- [Work required]:
Within this listing, how many lines include the word "axis"? Only the number should be given.

- [Exercise materials]:
Calculated properties

[HSE] CrGaS₂I₂, two-dimensional structure: calculated band gap = 1.59 eV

First-principles data

With r2SCAN meta-GGA, we obtain for monoclinic YbTaH7 (P2_1/m) a H 1s PDOS per atom integrated over occupied states of 1.1 and a centroid of the occupied H 1s PDOS (E_F = 0) of -5.27 eV. With r2SCAN+rVV10, we obtain for triclinic SbI3Cl8 (P-1) a Sb 5s PDOS per atom integrated over occupied states of 1.3, an occupied Sb 5s band center relative to the valence band maximum of -11.10 eV, a Sb 5p PDOS per atom integrated over occupied states of 2.2, an I 5p PDOS per atom integrated over occupied states of 4.6, an occupied I 5p band center relative to the valence band maximum of -2.24 eV and a Cl 3p PDOS per atom integrated over occupied states of 5.3. Calculations on rhombohedral ScTiO3 (R-3) with r2SCAN+U yield a Sc 3d PDOS per atom integrated over occupied states of 1.2, an occupied Sc 3d band center relative to the valence band maximum of -5.33 eV, a Ti 3d PDOS per atom integrated over occupied states of 2.1, an occupied Ti 3d band center relative to the valence band maximum of -3.50 eV, an O 2p PDOS per atom integrated over occupied states of 5.0 and an occupied O 2p band center relative to the valence band maximum of -4.90 eV. With r2SCAN meta-GGA, we obtain for orthorhombic La6Co2In (Immm) an In 5s PDOS per atom integrated over occupied states of 1.2, a centroid of the occupied In 5s PDOS (E_F = 0) of -5.41 eV, an In 5p PDOS per atom integrated over occupied states of 2.1 and a centroid of the occupied In 5p PDOS (E_F = 0) of -1.38 eV.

Computed values

According to r2SCAN+rVV10, hexagonal aluminum monoselenide (space group No. 187) (T/K = 300) has a 3rd-order/2nd-order force ratio in percent for thermal displacements with classical statistics of 16, a percentage of the inverse lifetime of heat-carrying phonons due to four-phonon collisions of 10 and a wave-like tunneling share of κL in percent of 0.00.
When SrLaPdAg in Amm2 is calculated with r2SCAN, the ratio of absorption cross-section to particle volume for a small sphere suspended in water at wavelengths of 400 to 700 nm is 26 μm²/μm³ and the ratio of absorption cross-section to particle volume for a small sphere suspended in water at wavelengths of 700 to 1350 nm is 8.6 μm²/μm³.
When orthorhombic ScGaSn intermetallic in No. 63 is calculated with r2SCAN, the elastic constant C11 is 131 GPa, the elastic constant C12 is 38.4 GPa, the elastic constant C13 is 64.9 GPa, the elastic constant C22 is 123 GPa, the elastic constant C23 is 28.8 GPa and the elastic constant C33 is 145 GPa.
We ran r2SCAN on orthorhombic VRhPd2 intermetallic in No. 59 and found that its average volume of vanadium atoms by Bader partitioning is 9.6 Å3, its average volume of rhodium atoms by Bader partitioning is 15.7 Å3 and its average volume of palladium atoms by Bader partitioning is 15.5 Å3.
When tetragonal Mg2Zn3SeS4 in No. 119 is calculated with r2SCAN, the modulus of rigidity (G) is 26.7 GPa, the Young modulus is 70.8 GPa, the Poisson's ratio σ is 0.33, the density ρ is 3.51 g cm⁻³, the bulk modulus is 67.5 GPa and the A^U is 0.82.
We ran r2SCAN+rVV10 on monoclinic C10H11ClO4S in No. 4 and found that its conduction-band effective mass along a is 2.1 m0 and its b-axis electron effective mass is 3.5 m0.
When rhombohedral bismuth zinc iron oxide Bi2ZnFeO6 in No. 146 is calculated with HSE06, the largest sphere-integrated Fe moment magnitude is 3.95 μB, the largest sphere-integrated O moment magnitude is 0.25 μB and the largest sphere-integrated Bi moment magnitude is 0.10 μB.
When monoclinic RbSeO2F in No. 11 is calculated with r2SCAN shifted to the HSE06 gap, the n(589 nm) at 20° from c is 1.54, the refractive index at 589 nm for light polarized at 36° to a is 1.65 and the RI at 589 nm (along b) is 1.72.
We ran r2SCAN on Y3Ni4 in Cmcm and found that its shortest Ni–Ni distance is 2.40 angstrom and its shortest Y–Ni bond length is 2.79 angstrom.
When Sc4Mg3Ga in P4/mmm is calculated with r2SCAN, the calculated band-gap energy is 0.00 eV.
When Y2RuSi2 in P4/mbm is calculated with r2SCAN, the zz component of the Si electric-field-gradient tensor in its principal axis system is 2.29 ×10²¹ V/m² and the quadrupole asymmetry parameter for silicon is 0.56.
We ran r2SCAN on orthorhombic sodium titanium nitride NaTi2N3 in No. 63 and found that its enthalpy of formation is -1.43 eV per atom.
When cubic chromium manganese arsenide CrMnAs in No. 216 is calculated with r2SCAN, the imaginary dielectric function ε2 (interband only) at 0.5 eV is 43, the imaginary dielectric function ε2 (interband only) at 0.75 eV is 12, the imaginary dielectric function ε2 (interband only) at 1 eV is 7.6, the imaginary dielectric function ε2 (interband only) at 1.25 eV is 7.9, the imaginary dielectric function ε2 (interband only) at 1.5 eV is 8.3 and the imaginary dielectric function ε2 (interband only) at 2 eV is 9.6.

- [Result of the exercise]:
2